▶ _Activity_: Note each line in the data below that holds "states", and copy it.

▶ _Extracted information_:
With ωB97M-V/SMD//B3LYP-D4, we obtain for the aqueous cleavage of the Si-O bond of SiH2(OH)-OSiH3 (a cluster model of hydrogen silsesquioxane) by water (helped by H3PO4) (associative attack at 1 molar etchant, with 3 more water molecules included explicitly) (remark: this method missed its lab check; the change with temperature is unreliable) a Gibbs energy barrier at 80 °C (largest rise from the reactants or any minimum reached first) of 90.3 kJ/mol, a log10 of the Eyring rate per bond in s⁻¹ (80 °C, 1 mol/L of etchant) of -0.5, a Gibbs energy barrier at 160 °C (largest rise from the reactants or any minimum reached first) of 107.0 kJ/mol and a log10 of the Eyring rate per bond in s⁻¹ (160 °C, 1 mol/L of etchant) of 0.0.
Calculations on HF attack on a Sc(OH)2(H2O)-NHSc(OH)2(H2O) cluster representing ScN with Sc–N bond rupture in aqueous medium (3 extra explicit H2O, [etchant] = 1 M, incoming ligand coordinates to the metal first) with ωB97M-V/SMD//B3LYP-D4 (remark: this method missed its lab check; the change with temperature is unreliable; the metal has fewer neighbors than in many solids, so may react far more easily than its film; the metal may hold too few waters; ωB97M-V's barriers on metals are below measured ones; forms with a further bridge, which can be much lower, were left out) yield a Gibbs energy barrier at 80 °C (largest rise from the reactants or any minimum reached first) of 68.4 kJ/mol and a log10 of the Eyring rate per bond in s⁻¹ (80 °C, 1 mol/L of etchant) of 2.8.
With ωB97M-V/SMD//B3LYP-D4, we obtain for aqueous-phase Si–C scission by OH⁻ in the Si(OH)3-CH2SiH3 cluster model of SiC or SiCO (1 further explicit water, etchant at 1 mol/L, associative path) (remark: this method missed its lab check; the change with temperature is unreliable; with so few waters the separated reactants lie too high, so the etchant seems too reactive) a Gibbs energy barrier at 80 °C (largest rise from the reactants or any minimum reached first) of 87.8 kJ/mol and a log10 of the Eyring rate per bond in s⁻¹ (80 °C, 1 mol/L of etchant) of -0.1.
With ωB97M-V/SMD//B3LYP-D4, we obtain for the aqueous cleavage of the Si-B bond of SiH2(OH)-BH3⁻ (a cluster model of boron-doped silicon) by HF2⁻ (direct reaction in 1 M etchant without forming an adduct, 3 extra explicit solvent waters) (remark: this method missed its lab check; the change with temperature is unreliable; continuum solvation is poor at so high a charge) a Gibbs energy barrier at 80 °C (largest rise from the reactants or any minimum reached first) of 127.0 kJ/mol and a log10 of the Eyring rate per bond in s⁻¹ (80 °C, 1 mol/L of etchant) of -5.9.
Calculations on the aqueous cleavage of the Si-O bond of Si(NH2)2(OH)-OSiH3 (a cluster model of silicon oxynitride) by F⁻ (3 further explicit waters, etchant at 1 mol/L, associative path) with ωB97M-V/SMD//B3LYP-D4 (remark: this method missed its lab check; the change with temperature is unreliable) yield a Gibbs energy barrier at 80 °C (largest rise from the reactants or any minimum reached first) of 79.7 kJ/mol and a log10 of the Eyring rate per bond in s⁻¹ (80 °C, 1 mol/L of etchant) of 1.1.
| compound | symmetry | case | functional | remark | result |
|---|---|---|---|---|---|
| CrAs2 (010) surface | #36 | 17.0 Å film | r²SCAN | - | surface energy 0.91 J/m² |
| Nb2Fe3Co | #194 | Al_Fe, 1 in 18 | r²SCAN | - | lattice constant a 4.892 Å; lattice constant c 7.897 Å; mean distance from the doped site to its 6 nearest neighbours 2.476 Å; change in volume per atom 0.389 % |
| Ca5Ag | C2/m | - | PET-MAD-S 1.6 (machine-learned potential) | - | shear modulus (Hill average) 13.11 GPa; Young's modulus (Hill average) 33.11 GPa; Poisson's ratio (Hill average) 0.263; longitudinal speed of sound in a polycrystal 4.198 km/s; transverse speed of sound in a polycrystal 2.382 km/s; elastic Debye temperature 236.8 K |
| Fe2Co2Al7 (010) surface | #12 | 7.4 Å film | HSE03 | doubtful: it includes the strain energy of another functional's geometry | surface energy 1.88 J/m² |
| PtS4F | #2 | O_F, 1 in 4 | rVV10 | doubtful | net spin moment of the cell 0.333 μB; largest spin moment on one atom 0.043 μB |
| Y2Ga3Al3 | #47 | Ga_Y[0], 32-atom cell | HSE | - | density of states within about 0.4 eV of the Fermi level 0.314 states/eV per atom |
| Ga6PSb5 | #156 | V_Ga[0] (site 4 of 6), 36-atom cell | vdW-DF2 | - | calculated gap between filled and empty levels 0.000 eV |
| Hf2SnSe6 | #12 | V_Se[0] (next to 3 Hf), 27-atom cell, from the pure elements | mBEEF | doubtful: it includes the strain energy of another functional's geometry | defect formation energy 2.19 eV |
| Sr2CuP2O8 (001) surface | #12 | 18.8 Å film | r2SCAN+D3(BJ)-ATM | not the ground state | electron affinity 4.58 eV |
| AgCuIn2TeS3 | #8 | - | r²SCAN | doubtful: the gap is so narrow that the bands may be inverted | hole mass (harmonic mean over directions) 0.171 m_e |
| Fe2Pd2NiPt5 | #1 | - | PET-OMat-S (machine-learned potential) | - | shear modulus (Hill average) 70.93 GPa; Young's modulus (Hill average) 169.0 GPa; highest zone-centre vibration of the computed cell 212.9 cm⁻¹; energy of mixing from FePdNi3 and FePdPt3 in the P-1 structure -13.59 meV/atom; Poisson's ratio (Hill average) 0.191; longitudinal speed of sound in a polycrystal 3.456 km/s |
| ZrPd5In4 (101) surface | #123 | 6.5 Å film | HSE | - | density of states within about 0.2 eV of the Fermi level 0.474 states/eV per atom |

| Formula | Space group | System | Functional | Remark | Result |
|---|---|---|---|---|---|
| Zr$_{3}$In | Pmmm | - | HISS | - | lowest ω$_{opt}$(Γ) (< 0 if imaginary) 109.9 cm^-1 |
| Zr$_{2}$Pt$_{2}$GeSn | R3m | - | DFT (PBEsol) | - | elastic stiffness constant C$_{13}$ 101.1 GPa; elastic stiffness constant C$_{33}$ 256.4 GPa; elastic stiffness constant C$_{44}$ 60.70 GPa; ν$_{H}$ 0.310; aggregate compressional wave velocity V$_{P}$ 4.798 km s⁻¹; transverse elastic wave velocity in the polycrystal 2.515 km s⁻¹ |
| LuScB$_{2}$O$_{6}$ | R$\bar{3}$ | -1% uniaxial strain along [0001] | r2SCAN meta-GGA | - | V/N 10.6 Å^3/atom |
| Sc$_{2}$SbBi | P6$_{3}$/mmc | +1.5% biaxial strain in the (0001) plane | HSE06 hybrid DFT | - | calculated E$_{g}$ 0.00 eV |
| TiTaGe | P4/nmm | - | PET-OMAD-S (machine-learned potential) | - | elastic stiffness constant C$_{11}$ 167.6 GPa; elastic stiffness constant C$_{12}$ 179.1 GPa; elastic stiffness constant C$_{13}$ 114.9 GPa; elastic stiffness constant C$_{33}$ 284.2 GPa; elastic stiffness constant C$_{44}$ 29.81 GPa |
| PtCu2Al | P4/mmm | - | MS-B86bl | - | formation energy per atom -0.53 eV/atom |
| Hf$_{2}$TiRu$_{3}$Al$_{6}$ | Imm2 | - | PET-MAD-S 1.6 (machine-learned potential) | - | transverse elastic wave velocity in the polycrystal 2.555 km s⁻¹; Debye temperature Θ$_{D}$ from the average sound velocity 344.8 K |
| Mg$_{2}$InNbO$_{6}$ | R3 | - | DFT (PBEsol) | - | V/N 11.2 Å^3/atom |
| MgIn$_{2}$SeS$_{3}$ | P1 | +3.6% uniaxial strain along [100], other dimensions held | HSE06 hybrid DFT | - | calculated E$_{g}$ 2.70 eV |
| CuHg$_{2}$InTe$_{4}$ | Cm | - | DFT-LDA | - | calculated E$_{g}$ 0.00 eV |
| LaAlTe$_{2}$ | Pm | - | DFT (PBEsol) | - | V/N 28.1 Å^3/atom |
| BaFeAsO6 | P312 | - | PBEsol+U | not the ground state | orientationally averaged effective hole mass (harmonic average) 2.629 m_e; maximum local spin moment 2.846 μB |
[DFT (r2SCAN)] orthorhombic Mn2CrB6 (Immm, No. 71): wavelength (dip in reflectance) = 460 nm, reflectance (dip in reflectance) = 47 %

β-Si3N4(0001) slab with 6.0 NH2 and 6.0 NH surface sites per nm², reaction N-SiH3* + NH2 → N-SiH2* + NH3 (hydrogen abstraction by a radical; following N-H* + SiH3(NiPr2) → N-SiH3* + HNiPr2; the grafted Si is bonded to one NH of the surface), 1.50 nm² cell / HSE06-D3(BJ)//r²SCAN+rVV10 with a CCSD(T) cluster correction (remark: not checked against measurements) / net energy change from isolated reactants to isolated products: -0.82 eV / E(adsorbed products before desorption) − E(separated reactants): -0.99 eV / desorption energy of the gas-phase product: 0.16 eV
regular In-O bond near the a-Al2O3/a-In3GaZn2O8 interface, 1.7 Å into the amorphous In3GaZn2O8 from interface 1, total charge 0, reaction: among the atoms of In-O + HF, a step that breaks In-O, Zn-O, O-Al and O-H and forms Ga-F, In-O, In-O and O-H / HISS + transition-state theory with a kT/h prefactor (remark: one path at one site in one model; a more direct path may be much lower; not checked against measurements) / log10(kf/s⁻¹) with zero-point energy correction at 125 °C: 6.2 / log10(kf/s⁻¹) with zero-point energy correction at 400 °C: 9.2 / log10(k_reverse [s⁻¹]) at 125 °C, incl. ZPE: -6.3 / log10(k_reverse [s⁻¹]) at 400 °C, incl. ZPE: 1.8
O-site vacancy in a stack of orthorhombic Hf0.5Zr0.5O2 between two TiN(111) contacts with O added at an areal density of 5.6 nm⁻², 6.7 Å from the electrode's outer plane at interface 2, in the orthorhombic Hf0.5Zr0.5O2, at a site bonded to 2 Hf + 2 Zr, 6.3×10¹³ per cm² / DFT-HSE06 (remark: one site in one model; includes a false magnetism of the electrode) / charge state q(EF = EF,electrode): 0.00 e / Bader charge transfer from defect to electrode, in electrons gained by the electrode: 0.01 / distance between the closest Hf and Zr atoms across the vacancy: 3.37 Å
amorphous SiO2 after drying, with 1.4 free OH/nm² and exposed, strained Si centers, Br atom (bonded to Si of the surface; accepting an H bond from O) of reacted HfBr4 (split into Br3Hf (on O and Si) and Br (on Si)), coverage 0.69 per nm² / PBEsol ΔSCF on r²SCAN+rVV10 geometries (remark: not checked against measurements; one small patch, and a learned potential made the glass; the surface is metastable, as it has a lower form; other products may be lower) / Br 3d5/2 binding energy shift relative to Br bonded to Hf in gas-phase HfBr4: -0.30 eV
Au6 cluster on Ag(111), lowest flat-lying form / r²SCAN+rVV10 / minimum intra-cluster Au-Au bond length: 2.75 Å / shortest adsorbate–Ag(surface) distance: 2.72 Å / cluster charge by Bader (QTAIM) partitioning: -1.01 e / net spin magnetization of the cluster by Hirshfeld partitioning: 0.0 μ_B / metal–support adhesion energy of the whole cluster, with the free cluster held in its adsorbed shape (positive if bound): 8.13 eV
isolated system of one neutral carbon atom and one neutral lead atom, lowest electronic state found, positive if the Pb end is positive / scalar-relativistic r²SCAN / dipole moment at a separation of 0.5 Å: -2.30 D / dipole moment at a separation of 0.6 Å: -1.43 D / dipole moment at a separation of 0.7 Å: -1.02 D / dipole moment at a separation of 0.8 Å: -0.51 D / dipole moment at a separation of 0.9 Å: 0.15 D / dipole moment at a separation of 1 Å: 0.85 D
Ru(0001) (clean surface), reaction Hf(NMe2)4 → C8H23HfN4* + H* (by C-H scission; Hf(NMe2)4 = tetrakis(dimethylamido)hafnium) at a full inhibitor layer of acetylacetone (enol) (bound by Hacac → C5H7O2* + ½ H2; 2.5 per nm²), 1.57 nm² cell, gas at 10 Pa / transition-state theory on rev-vdW-DF2//r²SCAN+rVV10 (remark: not checked against measurements; the inhibitors move aside, over an unknown barrier; with estimated vibrations) / log10[k(250 °C)/s⁻¹] for the adsorbed precursor state reacting: -0.6
polar orthorhombic Hf0.5Zr0.5O2 with Te substituting for 12.5% of the cations, stress-free, one quasi-random Hf14Zr14Te4O64 cell, uniform polarization reversal with oxygen crossing the cation planes, through Pbcm / DFT-PBEsol (remark: the same calculation in r2SCAN+rVV10 missed its lab check; real films switch at far lower fields) / forward intrinsic coercive field (maximum-slope estimate from the switching path): 17.7 MV/cm / backward intrinsic coercive field (maximum-slope estimate from the switching path): 18.3 MV/cm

Fe3TlCd2 (P4/mmm, tetragonal) | GGA-PBEsol | bulk modulus K: 108 GPa
Cu3Pd3C2 (R32, rhombohedral) | PET-OMat-S (machine-learned potential) | bulk modulus K: 104 GPa
Na2Ag2GeSn (P-6m2, hexagonal) | SevenNet-l3i5 (machine-learned potential) | bulk modulus K: 43 GPa
Ta2MnIn (P4/mmm, tetragonal) | r²SCAN | bulk modulus K: 170 GPa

| formula | theory | share of atoms swapped into the seed layer [%] |
|---|---|---|
| copper deposited at 0.02 monolayers per second on the (100) surface of palladium held at 300 K and −2% strain | PBE hop and exchange barriers with kinetic Monte Carlo | 0.0 |
| rhodium deposited at 0.5 monolayers per second on the (100) face of rhodium at 670 K | PBE hop and exchange barriers with kinetic Monte Carlo | 0.0 |
| Cu-on-Cu(100) growth (strain +2%, substrate temperature 355 K, deposition rate 0.1 ML/s) | PBE hop and exchange barriers with kinetic Monte Carlo | 0.0 |
| Ag-on-Ag(100) growth (strain +2%, substrate temperature 410 K, deposition rate 100 ML/s) | PBE hop and exchange barriers with kinetic Monte Carlo | 0.0 |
First-principles data

- CaFeCuC (P4/nmm): DFT (r2SCAN) mean Bader charge (Ca) 1.35 e, mean Bader charge (Fe) 0.57 e, mean Bader charge (Cu) -0.56 e, mean Bader charge (C) -1.37 e
- Y2Co2Zn15 (R-3m): DFT (r2SCAN) mean Bader charge (Y) 1.65 e, mean Bader charge (Co) -0.18 e, mean Bader charge (Zn) -0.20 e
- C₆H₈F₅NS (P1̄): r²SCAN+rVV10 mean Bader charge (C) 0.17 e, mean Bader charge (H) 0.16 e, mean Bader charge (N) -1.38 e, mean Bader charge (S) 2.44 e, mean Bader charge (F) -0.67 e
- Ca₂Bi₂O₂S₃ (C2/m): DFT (r2SCAN) mean Bader charge (Ca) 1.58 e, mean Bader charge (Bi) 1.50 e, mean Bader charge (O) -1.36 e, mean Bader charge (S) -1.15 e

▶ _Your response_:
| Y2Ga3Al3 | #47 | Ga_Y[0], 32-atom cell | HSE | - | density of states within about 0.4 eV of the Fermi level 0.314 states/eV per atom |
| ZrPd5In4 (101) surface | #123 | 6.5 Å film | HSE | - | density of states within about 0.2 eV of the Fermi level 0.474 states/eV per atom |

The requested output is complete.